Please reproduce verbatim the lines below, from the first through the one with "According to transition-state".

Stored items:

*-*-*

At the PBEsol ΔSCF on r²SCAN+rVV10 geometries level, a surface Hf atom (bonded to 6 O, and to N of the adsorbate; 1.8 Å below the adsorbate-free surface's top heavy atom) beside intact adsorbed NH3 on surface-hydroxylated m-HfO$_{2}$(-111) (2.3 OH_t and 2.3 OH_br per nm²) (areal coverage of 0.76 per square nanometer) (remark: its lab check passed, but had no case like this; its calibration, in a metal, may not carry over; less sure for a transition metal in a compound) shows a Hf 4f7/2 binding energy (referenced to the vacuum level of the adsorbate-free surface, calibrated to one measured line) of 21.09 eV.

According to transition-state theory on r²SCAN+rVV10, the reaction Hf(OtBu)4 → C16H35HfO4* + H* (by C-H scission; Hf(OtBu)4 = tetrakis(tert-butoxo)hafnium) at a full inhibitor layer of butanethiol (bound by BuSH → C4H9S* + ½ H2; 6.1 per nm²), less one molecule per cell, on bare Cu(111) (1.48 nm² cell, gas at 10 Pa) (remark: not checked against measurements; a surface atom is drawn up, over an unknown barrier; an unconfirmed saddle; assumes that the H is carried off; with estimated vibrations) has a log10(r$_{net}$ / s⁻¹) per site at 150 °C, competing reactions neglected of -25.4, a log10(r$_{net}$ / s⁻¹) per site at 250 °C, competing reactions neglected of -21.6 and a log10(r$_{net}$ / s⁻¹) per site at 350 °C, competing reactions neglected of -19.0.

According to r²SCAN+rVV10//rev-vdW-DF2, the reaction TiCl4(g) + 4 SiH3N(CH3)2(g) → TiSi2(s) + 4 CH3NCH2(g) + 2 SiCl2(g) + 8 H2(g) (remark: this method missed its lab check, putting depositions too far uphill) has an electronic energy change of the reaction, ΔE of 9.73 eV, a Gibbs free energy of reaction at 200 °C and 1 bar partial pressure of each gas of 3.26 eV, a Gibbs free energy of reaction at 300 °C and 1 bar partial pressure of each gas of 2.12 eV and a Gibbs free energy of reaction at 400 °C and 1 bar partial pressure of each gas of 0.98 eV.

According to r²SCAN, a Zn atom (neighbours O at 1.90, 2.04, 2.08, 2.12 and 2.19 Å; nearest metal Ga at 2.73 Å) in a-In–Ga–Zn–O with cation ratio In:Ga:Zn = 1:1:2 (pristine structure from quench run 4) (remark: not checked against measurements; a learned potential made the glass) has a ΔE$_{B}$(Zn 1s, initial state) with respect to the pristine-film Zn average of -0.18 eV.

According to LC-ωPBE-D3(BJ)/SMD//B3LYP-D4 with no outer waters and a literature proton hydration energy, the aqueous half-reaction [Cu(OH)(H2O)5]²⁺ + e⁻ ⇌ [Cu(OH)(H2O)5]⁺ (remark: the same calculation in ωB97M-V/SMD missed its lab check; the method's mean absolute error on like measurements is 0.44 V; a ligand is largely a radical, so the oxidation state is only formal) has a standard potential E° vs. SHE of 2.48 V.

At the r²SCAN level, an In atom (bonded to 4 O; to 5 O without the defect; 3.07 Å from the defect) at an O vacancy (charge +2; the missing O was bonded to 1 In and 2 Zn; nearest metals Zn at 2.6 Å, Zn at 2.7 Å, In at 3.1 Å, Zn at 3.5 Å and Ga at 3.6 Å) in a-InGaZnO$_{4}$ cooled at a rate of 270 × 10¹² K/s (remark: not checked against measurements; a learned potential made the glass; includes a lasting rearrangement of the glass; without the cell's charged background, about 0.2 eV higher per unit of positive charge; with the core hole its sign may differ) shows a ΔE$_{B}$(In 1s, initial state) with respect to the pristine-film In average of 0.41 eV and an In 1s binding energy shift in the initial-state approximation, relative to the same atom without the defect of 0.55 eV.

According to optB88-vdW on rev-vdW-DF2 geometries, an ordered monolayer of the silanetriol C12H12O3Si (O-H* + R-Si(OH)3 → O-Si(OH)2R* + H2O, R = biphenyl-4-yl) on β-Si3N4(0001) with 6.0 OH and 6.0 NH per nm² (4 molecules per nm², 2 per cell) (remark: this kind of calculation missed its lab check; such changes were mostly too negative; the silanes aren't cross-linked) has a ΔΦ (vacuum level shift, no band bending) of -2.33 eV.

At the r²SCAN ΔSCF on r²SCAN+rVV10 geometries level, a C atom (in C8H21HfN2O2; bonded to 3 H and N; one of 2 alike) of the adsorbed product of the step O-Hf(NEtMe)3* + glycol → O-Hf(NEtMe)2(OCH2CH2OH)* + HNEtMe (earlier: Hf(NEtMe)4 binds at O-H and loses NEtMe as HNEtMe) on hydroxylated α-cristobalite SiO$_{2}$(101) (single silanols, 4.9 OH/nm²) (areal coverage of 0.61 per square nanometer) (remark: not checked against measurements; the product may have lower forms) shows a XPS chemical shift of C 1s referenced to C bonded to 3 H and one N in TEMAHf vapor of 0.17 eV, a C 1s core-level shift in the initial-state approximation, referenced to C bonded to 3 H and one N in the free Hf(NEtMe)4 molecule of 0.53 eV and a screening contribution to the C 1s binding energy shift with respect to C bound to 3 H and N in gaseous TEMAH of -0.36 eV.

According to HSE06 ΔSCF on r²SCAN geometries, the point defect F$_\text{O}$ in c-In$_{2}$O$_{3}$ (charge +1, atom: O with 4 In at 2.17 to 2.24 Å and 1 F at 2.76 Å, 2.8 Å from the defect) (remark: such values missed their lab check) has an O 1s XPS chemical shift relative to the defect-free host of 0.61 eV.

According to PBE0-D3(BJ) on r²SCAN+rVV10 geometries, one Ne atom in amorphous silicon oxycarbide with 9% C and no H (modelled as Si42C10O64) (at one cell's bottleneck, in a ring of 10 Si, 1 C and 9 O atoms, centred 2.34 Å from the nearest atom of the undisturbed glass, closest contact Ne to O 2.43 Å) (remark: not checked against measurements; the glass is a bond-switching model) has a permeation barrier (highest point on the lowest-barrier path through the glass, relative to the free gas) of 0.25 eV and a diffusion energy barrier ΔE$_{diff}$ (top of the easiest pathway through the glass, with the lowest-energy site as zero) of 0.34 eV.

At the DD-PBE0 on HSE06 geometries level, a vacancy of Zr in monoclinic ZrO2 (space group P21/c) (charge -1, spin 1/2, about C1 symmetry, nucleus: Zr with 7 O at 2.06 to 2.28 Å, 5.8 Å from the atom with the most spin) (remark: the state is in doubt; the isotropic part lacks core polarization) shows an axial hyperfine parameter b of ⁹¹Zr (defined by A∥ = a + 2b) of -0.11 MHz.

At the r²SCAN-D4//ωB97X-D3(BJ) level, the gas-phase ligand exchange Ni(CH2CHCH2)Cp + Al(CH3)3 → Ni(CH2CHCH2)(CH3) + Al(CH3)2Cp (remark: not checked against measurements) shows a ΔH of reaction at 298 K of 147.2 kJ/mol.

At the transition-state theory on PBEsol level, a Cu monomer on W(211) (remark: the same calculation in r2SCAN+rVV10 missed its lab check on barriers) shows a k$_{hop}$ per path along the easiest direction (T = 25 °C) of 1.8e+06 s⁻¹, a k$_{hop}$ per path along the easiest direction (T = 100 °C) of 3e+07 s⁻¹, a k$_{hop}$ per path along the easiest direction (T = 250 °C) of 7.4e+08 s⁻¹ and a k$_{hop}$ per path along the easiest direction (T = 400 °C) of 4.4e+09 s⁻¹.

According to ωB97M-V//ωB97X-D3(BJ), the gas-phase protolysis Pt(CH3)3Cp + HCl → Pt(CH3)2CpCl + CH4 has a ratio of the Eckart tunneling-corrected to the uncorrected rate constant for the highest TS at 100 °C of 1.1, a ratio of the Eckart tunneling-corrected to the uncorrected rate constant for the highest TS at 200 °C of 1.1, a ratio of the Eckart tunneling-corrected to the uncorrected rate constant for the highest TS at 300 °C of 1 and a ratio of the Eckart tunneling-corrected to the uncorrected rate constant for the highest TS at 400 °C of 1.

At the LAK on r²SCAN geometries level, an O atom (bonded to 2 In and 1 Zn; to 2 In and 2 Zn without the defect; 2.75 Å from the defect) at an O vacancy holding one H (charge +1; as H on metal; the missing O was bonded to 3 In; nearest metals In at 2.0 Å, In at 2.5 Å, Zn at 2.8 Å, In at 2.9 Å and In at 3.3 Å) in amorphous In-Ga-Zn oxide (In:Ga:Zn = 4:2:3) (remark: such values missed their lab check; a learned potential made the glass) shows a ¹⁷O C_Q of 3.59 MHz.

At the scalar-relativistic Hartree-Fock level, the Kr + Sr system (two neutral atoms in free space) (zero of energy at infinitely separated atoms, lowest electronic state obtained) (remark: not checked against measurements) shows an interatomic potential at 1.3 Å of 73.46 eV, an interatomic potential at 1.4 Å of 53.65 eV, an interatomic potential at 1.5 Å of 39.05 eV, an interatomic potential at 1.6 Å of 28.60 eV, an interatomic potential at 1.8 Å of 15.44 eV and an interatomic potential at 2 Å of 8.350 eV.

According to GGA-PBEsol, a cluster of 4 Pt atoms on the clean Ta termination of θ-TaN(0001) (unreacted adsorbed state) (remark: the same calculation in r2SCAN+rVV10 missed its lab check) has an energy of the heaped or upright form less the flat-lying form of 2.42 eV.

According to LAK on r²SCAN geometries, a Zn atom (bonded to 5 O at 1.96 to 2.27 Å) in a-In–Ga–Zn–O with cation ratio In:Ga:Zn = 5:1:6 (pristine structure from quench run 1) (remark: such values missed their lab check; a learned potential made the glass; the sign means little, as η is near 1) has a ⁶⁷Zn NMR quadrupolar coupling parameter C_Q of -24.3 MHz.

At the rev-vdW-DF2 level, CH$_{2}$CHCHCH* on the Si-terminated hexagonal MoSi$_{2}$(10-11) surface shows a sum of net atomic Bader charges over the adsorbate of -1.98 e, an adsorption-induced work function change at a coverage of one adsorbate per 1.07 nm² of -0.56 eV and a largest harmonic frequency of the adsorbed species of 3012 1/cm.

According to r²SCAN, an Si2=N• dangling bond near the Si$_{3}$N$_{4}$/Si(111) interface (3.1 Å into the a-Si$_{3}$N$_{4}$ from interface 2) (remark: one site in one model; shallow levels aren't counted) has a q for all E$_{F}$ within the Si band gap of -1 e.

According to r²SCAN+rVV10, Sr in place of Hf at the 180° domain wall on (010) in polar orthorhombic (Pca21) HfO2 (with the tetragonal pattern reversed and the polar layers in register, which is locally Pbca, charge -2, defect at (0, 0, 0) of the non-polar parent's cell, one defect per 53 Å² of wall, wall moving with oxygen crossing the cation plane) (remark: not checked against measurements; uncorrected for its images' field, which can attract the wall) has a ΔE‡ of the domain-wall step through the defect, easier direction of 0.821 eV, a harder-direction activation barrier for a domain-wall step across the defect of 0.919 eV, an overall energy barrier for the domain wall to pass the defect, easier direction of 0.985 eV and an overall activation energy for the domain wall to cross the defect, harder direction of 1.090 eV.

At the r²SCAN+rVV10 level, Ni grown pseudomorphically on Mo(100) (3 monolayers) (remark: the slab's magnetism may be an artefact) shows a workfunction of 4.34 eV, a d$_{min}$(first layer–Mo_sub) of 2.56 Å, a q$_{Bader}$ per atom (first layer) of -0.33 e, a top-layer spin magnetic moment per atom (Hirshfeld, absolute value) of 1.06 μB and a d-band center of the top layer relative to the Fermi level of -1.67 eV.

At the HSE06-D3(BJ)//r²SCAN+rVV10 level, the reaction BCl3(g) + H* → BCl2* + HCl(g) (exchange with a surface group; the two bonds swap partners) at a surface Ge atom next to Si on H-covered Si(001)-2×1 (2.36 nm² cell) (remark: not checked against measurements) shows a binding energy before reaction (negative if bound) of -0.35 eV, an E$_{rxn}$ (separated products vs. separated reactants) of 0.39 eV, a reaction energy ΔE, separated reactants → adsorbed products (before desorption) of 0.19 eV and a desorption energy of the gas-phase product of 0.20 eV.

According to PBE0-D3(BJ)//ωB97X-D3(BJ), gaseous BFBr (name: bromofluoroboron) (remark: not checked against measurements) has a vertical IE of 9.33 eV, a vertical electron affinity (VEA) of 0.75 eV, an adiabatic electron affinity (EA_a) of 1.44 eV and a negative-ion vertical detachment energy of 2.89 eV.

*-*-*

▸ **Result of this exercise**:
At the PBEsol ΔSCF on r²SCAN+rVV10 geometries level, a surface Hf atom (bonded to 6 O, and to N of the adsorbate; 1.8 Å below the adsorbate-free surface's top heavy atom) beside intact adsorbed NH3 on surface-hydroxylated m-HfO$_{2}$(-111) (2.3 OH_t and 2.3 OH_br per nm²) (areal coverage of 0.76 per square nanometer) (remark: its lab check passed, but had no case like this; its calibration, in a metal, may not carry over; less sure for a transition metal in a compound) shows a Hf 4f7/2 binding energy (referenced to the vacuum level of the adsorbate-free surface, calibrated to one measured line) of 21.09 eV.

According to transition-state theory on r²SCAN+rVV10, the reaction Hf(OtBu)4 → C16H35HfO4* + H* (by C-H scission; Hf(OtBu)4 = tetrakis(tert-butoxo)hafnium) at a full inhibitor layer of butanethiol (bound by BuSH → C4H9S* + ½ H2; 6.1 per nm²), less one molecule per cell, on bare Cu(111) (1.48 nm² cell, gas at 10 Pa) (remark: not checked against measurements; a surface atom is drawn up, over an unknown barrier; an unconfirmed saddle; assumes that the H is carried off; with estimated vibrations) has a log10(r$_{net}$ / s⁻¹) per site at 150 °C, competing reactions neglected of -25.4, a log10(r$_{net}$ / s⁻¹) per site at 250 °C, competing reactions neglected of -21.6 and a log10(r$_{net}$ / s⁻¹) per site at 350 °C, competing reactions neglected of -19.0.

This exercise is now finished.